- Exercise requirements:
From the entries below, copy out all lines holding "barium".

Collected data entries:

A fitted model's guesses (not simulated directly).

According to ML-r²SCAN+rVV10, Cu(111) on ZrO2(001) (baddeleyite structure) (remark: this method failed a lab check) has a work of separation of 1.07 J/m². At the ML-r²SCAN with HSE06 band edges level, V3Sn on Si(110) (remark: this method failed a lab check) shows an electron barrier of 0.38 eV. According to ML-PBEsol, AlCrCo2Si2 (P2_1/m, #11) has a formation energy of -0.46 eV/atom. At the ML-r²SCAN+rVV10 level, Ba6Au2NS (P2_1/c, #14) shows a plasma frequency of 1.38 eV. According to ML-r2SCAN, AgHfVS4 (Imma, #74) has a plasma frequency of 0.68 eV. At the ML-r2SCAN level, Ga7Sn8OsF40 (P-1, #2) shows a static dielectric constant of 13.5. According to ML-r2SCAN, La2AlSb3(001) (C2/c, #15) (from the bulk band edges) has an ionization energy of 4.37 eV. According to ML-HSE06, Si5O9Te (P21) has an estimated band gap of 4.27 eV.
Estimates, from a fitted model

# ML-estimated electron effective mass [m_e]; ML-estimated hardness [HV]
Cs2Ga0.5Tl0.5Br5, 1.04, 65
BaHfAg2Bi10S19, 0.310, 140
Cs5Dy3In2Se10, 0.500, 150
Pb0.41Sn0.59Se, 0.073, 55
AgNdGeO4, 0.458, 558
SbSnBr, 0.274, 110
CdSnAs1.85P0.15, 0.0236, 330
Ba2B3H3ICl9, 2.23, 90
NiAg6Rh2Se7, 0.330, 140
Cd1.15In1.7Sn0.15O3.8S0.2, 0.216, 609
Sr0.96La0.04SnO3, 0.377, 900
GeP2S6, 0.89, 140
Na9AlIn3As7, 0.136, 240
Bi2Ag0.04Te2.96, 0.123, 110
IPt, 0.479, 110
Ca4MgTa2O10, 1.29, 1000
Sr1.0875Ba0.3625In1.1Sn0.45O4, 0.354, 642
ordered In0.75Ga0.25Sb, 0.0190, 310
Sr0.98La0.02SnO3, 0.377, 1000
Cd2Si, 0.155, 310
Mg0.95Cd0.05Se, 0.312, 160
Sr3Ta2ZnO9, 1.03, 1000
Tl3SbSe3, 0.325, 59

# Values estimated by a neural network for known or invented materials (not calculations)

We ran ML-r2SCAN+rVV10 on RbIn3Te5 (R32) and found that its ΔH_f is -0.61 eV/atom.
# Estimates from a network trained on simulations (not first-principles results)

[ML-HSE06+SOC] SiGe (Ge fraction 0.875)/SiGe (Ge fraction 0.1875) heterojunction (substrate: Si₀.₈₁₂₅Ge₀.₁₈₇₅(110)) (remark: this method failed a lab check): electron barrier from the first layer into the second = -0.17 eV
[an ML model of a dielectric-dependent hybrid+SOC] β-In0.5Ga1.5O3/β-Al0.75Ga1.25O3 on β-Al1.25Ga0.75O3(010) (remark: this method failed a lab check): electron barrier from the first layer into the second = 1.45 eV
[ML-HSE06+SOC] AlGaAs (Al fraction 0.0625)/In₀.₇₅Al₀.₀₆₂₅Ga₀.₁₈₇₅As heterojunction (substrate: In₀.₅₆₂₅Ga₀.₄₃₇₅As(110)) (remark: this method failed a lab check): hole barrier from the first layer into the second = 0.05 eV
[ML-r2SCAN+U] tetragonal MoURb₂O₆ (I4/mmm): mean electron mass = 2.18 electron masses
[ML-r2SCAN+rVV10] F-43m SiC (110)/P6₃/mmc WSe₂ (0001) stack (remark: this method failed a lab check): work of separation = 0.36 J/m²
[ML-r2SCAN meta-GGA] orthorhombic RbZr₂Sb₃O₁₂ (Imm2) (remark: without LO-TO splitting): top optical phonon = 863 cm⁻¹
[ML-r2SCAN+rVV10] ScInS3 (R3m), temperature: 300: mean lattice thermal conductivity with one isotope of each element at 300 K by the Boltzmann equation in r2SCAN = 10.8 W/(m K)
[ML-r2SCAN meta-GGA] AlZr4C3 (Pm-3m): bulk modulus = 169 GPa
[ML-r2SCAN meta-GGA] monoclinic LaCN₂Cl (P2₁/m), (0 0 1) facet: ionization potential = 6.79 eV
[ML-r2SCAN+rVV10 with HSE06 band edges] R-3m RbLuO₂ (10-14)/I4/mmm Bi₂O₂Te (101) interface: valence offset (film less substrate) = -1.77 eV
[ML-HSE06 hybrid DFT] tetragonal CuMg₃Hf₆O₁₆ (I-42d): energy of formation = -3.21 eV per atom
[ML-r2SCAN+rVV10] hexagonal GaGeAsSe (P6₃mc), (11-20) facet, from the bulk band edges: ionization potential = 4.90 eV
[ML-r2SCAN+rVV10] Fm-3m Al (111)/P-3m1 HfTe₂ (0001) stack (remark: this method failed a lab check): work of separation = 0.47 J/m²
[ML-r2SCAN meta-GGA] Na2Ca3B5O8(CuO4)2(OH)2Cl (C2/c): hole mass = 13.5 m_e
[ML-r2SCAN with HSE06 band edges] BeCu/AlAs (001) interface (remark: this method failed a lab check): electron barrier = 0.90 eV
[ML-HSE06+SOC] InAsP (P fraction 0.6875)/AlAsSb (Sb fraction 0.375) heterojunction (substrate: AlAs₀.₄₃₇₅Sb₀.₅₆₂₅(001)) (remark: this method failed a lab check): hole barrier from the first layer into the second = -0.21 eV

perovskite CdO3Sn; ML-r²SCAN; average lattice thermal conductivity κL at room temperature without isotope scattering (Boltzmann transport equation, r2SCAN): 4.0 W/(m K)
Cu3S3SeV (space group R3m, #160), at 300 kelvin; ML-r²SCAN; lattice thermal conductivity κ_pure of isotopically pure material: 9.0 W/(m K)
MgGa2SnP4 (space group I-42m); ML-r²SCAN; average lattice thermal conductivity κL at room temperature without isotope scattering (Boltzmann transport equation, r2SCAN): 31.7 W/(m K)
InGaTe3 (indium gallium telluride) (space group Cc, #9); ML-r²SCAN; average lattice thermal conductivity κL at room temperature without isotope scattering (Boltzmann transport equation, r2SCAN): 2.12 W/(m K)
kieserite-type CoSO4·H2O, at 300 kelvin; ML-r2SCAN+U; lattice thermal conductivity κ_pure of isotopically pure material: 2.52 W/(m K)
Ag4BInS2Se6Y2 (space group P1, #1); ML-r2SCAN+rVV10; average lattice thermal conductivity κL at room temperature without isotope scattering (Boltzmann transport equation, r2SCAN): 0.41 W/(m K)
Ca2SnSiP4 (space group I-4); ML-r²SCAN; average lattice thermal conductivity κL at room temperature without isotope scattering (Boltzmann transport equation, r2SCAN): 1.58 W/(m K)
CuTa2F12 (copper tantalum fluoride) (space group P-1, #2), at 300 kelvin; ML-r2SCAN+rVV10; lattice thermal conductivity κ_pure of isotopically pure material: 1.25 W/(m K)
Cs3AsTe3 (space group P21/m); ML-r2SCAN+rVV10; average lattice thermal conductivity κL at room temperature without isotope scattering (Boltzmann transport equation, r2SCAN): 0.290 W/(m K)
AlRhO3 (aluminum rhodium oxide) (space group R-3, #148), at 300 kelvin; ML-r²SCAN; lattice thermal conductivity κ_pure of isotopically pure material: 32 W/(m K)
Ba35ZnO36 (barium zinc oxide) (space group Cm, #8), at 300 kelvin; ML-r²SCAN; lattice thermal conductivity κ_pure of isotopically pure material: 1.27 W/(m K)
NaO10PTa2Ti (space group Aea2, #41), at 300 kelvin; ML-r²SCAN; lattice thermal conductivity κ_pure of isotopically pure material: 2.20 W/(m K)
Al3As5Sb2Te3Y2 (space group Pbam, #55), at 300 kelvin; ML-r2SCAN+rVV10; lattice thermal conductivity κ_pure of isotopically pure material: 2.75 W/(m K)
ZrMnMoPb2O8 (space group P-1), at 300 K; ML-r2SCAN+U; lattice thermal conductivity κ_pure of isotopically pure material: 1.51 W/(m K)
K2MgTe4 (potassium magnesium telluride) (space group I-42d, #122), temperature: 300; ML-r2SCAN+rVV10; average lattice thermal conductivity κL at room temperature without isotope scattering (Boltzmann transport equation, r2SCAN): 0.44 W/(m K)
GdTiCrTeO7 (space group P2), at 300 K; ML-r2SCAN+U; lattice thermal conductivity κ_pure of isotopically pure material: 5.4 W/(m K)
Cd4SSeTe2 (space group P-421c, #114); ML-r2SCAN+rVV10; average lattice thermal conductivity κL at room temperature without isotope scattering (Boltzmann transport equation, r2SCAN): 3.4 W/(m K)
CaGa2P2 (calcium gallium phosphide) (space group P63/mmc, #194), at 300 kelvin; ML-r²SCAN; lattice thermal conductivity κ_pure of isotopically pure material: 10.2 W/(m K)
Ruddlesden-Popper BaFe2La2O7, at 300 kelvin; ML-r2SCAN+U; lattice thermal conductivity κ_pure of isotopically pure material: 4.3 W/(m K)
Ge2Li8Se7Te (space group C2/m, #12); ML-r2SCAN+rVV10; average lattice thermal conductivity κL at room temperature without isotope scattering (Boltzmann transport equation, r2SCAN): 1.33 W/(m K)
HgV2O6 (mercury vanadium oxide) (space group Cmce, #64), at 300 kelvin; ML-r²SCAN; lattice thermal conductivity κ_pure of isotopically pure material: 1.94 W/(m K)
RaCeN2 (radium cerium nitride) (space group P63/mmc, #194), at 300 kelvin; ML-r²SCAN; lattice thermal conductivity κ_pure of isotopically pure material: 3.16 W/(m K)
Ga2Ni3O8Pb (space group I-4, #82), at 300 kelvin; ML-r2SCAN+U; lattice thermal conductivity κ_pure of isotopically pure material: 11.0 W/(m K)
BiF2O2Y (space group Pm, #6); ML-r2SCAN+rVV10; average lattice thermal conductivity κL at room temperature without isotope scattering (Boltzmann transport equation, r2SCAN): 3.8 W/(m K)
H10C14BrN2Cl3O2 (space group P212121); ML-r²SCAN; average lattice thermal conductivity κL at room temperature without isotope scattering (Boltzmann transport equation, r2SCAN): 1.01 W/(m K)
C6H5ClN2O (space group P21/c, #14), temperature: 300; ML-r²SCAN; average lattice thermal conductivity κL at room temperature without isotope scattering (Boltzmann transport equation, r2SCAN): 1.57 W/(m K)
Ba2ZnHfS5 (barium zinc hafnium sulfide) (space group Cmc21, #36), at 300 kelvin; ML-r2SCAN+rVV10; lattice thermal conductivity κ_pure of isotopically pure material: 1.94 W/(m K)
PbPdTeO6 (space group P-31c), at 300 K; ML-r²SCAN; lattice thermal conductivity κ_pure of isotopically pure material: 5.9 W/(m K)
Ca2YAgS4 (space group P2/m); ML-r²SCAN; average lattice thermal conductivity κL at room temperature without isotope scattering (Boltzmann transport equation, r2SCAN): 1.49 W/(m K)
Cs3TlTe3 (cesium thallium telluride) (space group P213, #198), temperature: 300; ML-r2SCAN+rVV10; average lattice thermal conductivity κL at room temperature without isotope scattering (Boltzmann transport equation, r2SCAN): 0.240 W/(m K)
V2O5 (vanadium oxide) (space group P-1, #2), at 300 kelvin; ML-r²SCAN; lattice thermal conductivity κ_pure of isotopically pure material: 4.5 W/(m K)
NiHf3O8 (nickel hafnium oxide) (space group P1, #1), at 300 kelvin; ML-r2SCAN+U; lattice thermal conductivity κ_pure of isotopically pure material: 8.2 W/(m K)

* amorphous iron-tantalum-boron (81 at.% Fe, 8 at.% Ta and 11 at.% B): ML-r²SCAN (remark: a learned potential made the glass) formation energy per atom 0.09 eV atom⁻¹
* a-Ni7Ti3: ML-r²SCAN (remark: a learned potential made the glass) formation energy per atom -0.29 eV atom⁻¹
* non-crystalline germanium-tellurium-selenium (16 at.% Ge, 49 at.% Te and 35 at.% Se): ML-r²SCAN+rVV10 (remark: a learned potential made the glass) formation energy per atom -0.01 eV atom⁻¹
* non-crystalline In34.5Y10.9O27.3N27.3: ML-r²SCAN+rVV10 (remark: a learned potential made the glass) formation energy per atom -1.39 eV atom⁻¹
* non-crystalline (Ba0.82Pb0.18)O: ML-r²SCAN+rVV10 (remark: a learned potential made the glass) formation energy per atom -2.49 eV atom⁻¹
* amorphous zirconium-tantalum-silicon (45 at.% Zr, 35 at.% Ta and 20 at.% Si): ML-r²SCAN (remark: a learned potential made the glass) formation energy per atom -0.22 eV atom⁻¹
* amorphous Sn56Ta28In16 oxide: ML-r²SCAN+rVV10 (remark: a learned potential made the glass) formation energy per atom -2.15 eV atom⁻¹
* amorphous Si52La27Co21 oxide: ML-r²SCAN+rVV10 (remark: a learned potential made the glass) formation energy per atom -3.04 eV atom⁻¹
* non-crystalline cobalt-boron (48 at.% Co and 52 at.% B, density 1.993 g/cm³): ML-r²SCAN+rVV10 (remark: a learned potential made the glass) formation energy per atom 0.12 eV atom⁻¹
* amorphous Fe83Ca17 oxide: ML-r²SCAN+rVV10 (remark: a learned potential made the glass) formation energy per atom -2.23 eV atom⁻¹
* non-crystalline hafnium-boron-hydrogen (55 at.% Hf, 6 at.% B and 39 at.% H, density 2.162 g/cm³): ML-r²SCAN+rVV10 (remark: a learned potential made the glass) formation energy per atom -0.34 eV atom⁻¹
* amorphous Si92Al8 oxynitride with 10% N: ML-r²SCAN+rVV10 (remark: a learned potential made the glass) formation energy per atom -2.74 eV atom⁻¹
* non-crystalline IWO (W:In = 60:40): ML-r²SCAN+rVV10 (remark: a learned potential made the glass) formation energy per atom -2.13 eV atom⁻¹
* amorphous Si59Ba25La16 oxynitride with 13% N: ML-r²SCAN+rVV10 (remark: a learned potential made the glass) formation energy per atom -2.98 eV atom⁻¹
* amorphous Nb63Zr23Mg14 oxide: ML-r²SCAN+rVV10 (remark: a learned potential made the glass) formation energy per atom -3.04 eV atom⁻¹
* non-crystalline Zr-Hf-Sc-O (cation ratio Zr:Hf:Sc = 51:32:17): ML-r²SCAN+rVV10 (remark: a learned potential made the glass) formation energy per atom -3.71 eV atom⁻¹
* non-crystalline silver-indium-germanium-sulfur (22 at.% Ag, 8 at.% In, 16 at.% Ge and 54 at.% S): ML-r²SCAN+rVV10 (remark: a learned potential made the glass) formation energy per atom -0.30 eV atom⁻¹
* non-crystalline Sr/B/Ca-doped Ta2O5 (11 cation % Sr, 9 cation % B and 3 cation % Ca): ML-r²SCAN+rVV10 (remark: a learned potential made the glass) formation energy per atom -3.04 eV atom⁻¹
* non-crystalline gallium-germanium-tellurium-selenium (25 at.% Ga, 36 at.% Ge, 4 at.% Te and 35 at.% Se): ML-r²SCAN+rVV10 (remark: a learned potential made the glass) formation energy per atom -0.23 eV atom⁻¹
* amorphous Al88Mg12 oxide: ML-r²SCAN+rVV10 (remark: a learned potential made the glass) formation energy per atom -3.20 eV atom⁻¹
* amorphous La72Fe23Ti5 oxide: ML-r²SCAN+rVV10 (remark: a learned potential made the glass) formation energy per atom -3.40 eV atom⁻¹
* non-crystalline P-Si-Al-O (cation ratio P:Si:Al = 61:34:5): ML-r²SCAN+rVV10 (remark: a learned potential made the glass) formation energy per atom -2.52 eV atom⁻¹
* non-crystalline Bi-Ga-Nb-O (cation ratio Bi:Ga:Nb = 57:28:15): ML-r²SCAN+rVV10 (remark: a learned potential made the glass) formation energy per atom -1.78 eV atom⁻¹
* amorphous Si13Ge16Se57Te14: ML-r²SCAN+rVV10 (remark: a learned potential made the glass) formation energy per atom -0.22 eV atom⁻¹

At the ML-r2SCAN level, Pb4IF7 (space group Cmcm) shows an electronic dielectric constant of 3.94.
According to ML-HSE06, K2CuNb2O7 (space group P-31c) has an electronic dielectric constant of 3.86.
According to ML-r²SCAN+U and HSE06, NiCoCl4 (space group P2/m) has an electronic dielectric constant of 3.47.
At the ML-r2SCAN level, AcInO3 (space group Pnma) shows an electronic dielectric constant of 4.40.
At the ML-r2SCAN level, Cs9Y4Tl3O24 (space group C2/m) shows an electronic dielectric constant of 3.47.
At the ML-r2SCAN level, MgB2O4 (space group P21/c) shows an electronic dielectric constant of 2.86.
According to ML-r²SCANh, Mg2Zn3Cd3Te4S4 (space group P3m1) has an electronic dielectric constant of 5.82.
According to ML-HSE06, CaNd2Ga2O7 (space group Cc) has an electronic dielectric constant of 3.91.
According to ML-HSE06, on the structure from r²SCAN+U, BiMnPaO6 (space group P312) has an electronic dielectric constant of 6.06.
At the ML-HSE06 level, Fe(NH3)2PO4 (space group P21/c) shows an electronic dielectric constant of 2.99.
According to ML-r2SCAN, Te9S3N8O8 (space group C2/c) has an electronic dielectric constant of 6.00.
At the ML-r2SCAN level, InGa3O6 (space group P63/mcm) shows an electronic dielectric constant of 3.95.
At the ML-HSE06 level, Sr2Ti3Si3Ge2O18 (space group P1) shows an electronic dielectric constant of 3.44.
At the ML-r2SCAN level, LiSbF6·H2O (space group Imma) shows an electronic dielectric constant of 1.97.
According to ML-HSE06, Mn2In7GaFe6O24 (space group P-1) has an electronic dielectric constant of 4.83.
At the ML-r²SCAN and HSE06 level, YbBi2S2IO2 (space group Cm) shows an electronic dielectric constant of 7.23.
According to ML-r2SCAN, BaSr3C2O8 (space group Pbam) has an optical dielectric constant calculated with r2SCAN of 3.05.
According to ML-r2SCAN, K2In3Ga3Ag4S12 (space group I-4) has an optical dielectric constant calculated with r2SCAN of 5.55.
At the ML-r²SCAN+U and HSE06 level, LiFe(SO4)2 (space group P3) shows an electronic dielectric constant of 2.90.
According to ML-HSE06, InGeAsS (space group R3m) has an electronic dielectric constant of 8.9.
At the ML-r2SCAN level, HAlO2 (space group Pmmn) shows an electronic dielectric constant of 2.88.
At the ML-r2SCAN level, C9H16B9NO (space group P-1) shows an optical dielectric constant calculated with r2SCAN of 2.84.
At the ML-r2SCAN level, MoSn15Ge16Si31As (space group P1) shows an electronic dielectric constant of 15.0.
At the ML-HSE06 level, Mg2NF (space group I41/amd) shows an electronic dielectric constant of 3.47.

- Expected answer:
Ba35ZnO36 (barium zinc oxide) (space group Cm, #8), at 300 kelvin; ML-r²SCAN; lattice thermal conductivity κ_pure of isotopically pure material: 1.27 W/(m K)
Ba2ZnHfS5 (barium zinc hafnium sulfide) (space group Cmc21, #36), at 300 kelvin; ML-r2SCAN+rVV10; lattice thermal conductivity κ_pure of isotopically pure material: 1.94 W/(m K)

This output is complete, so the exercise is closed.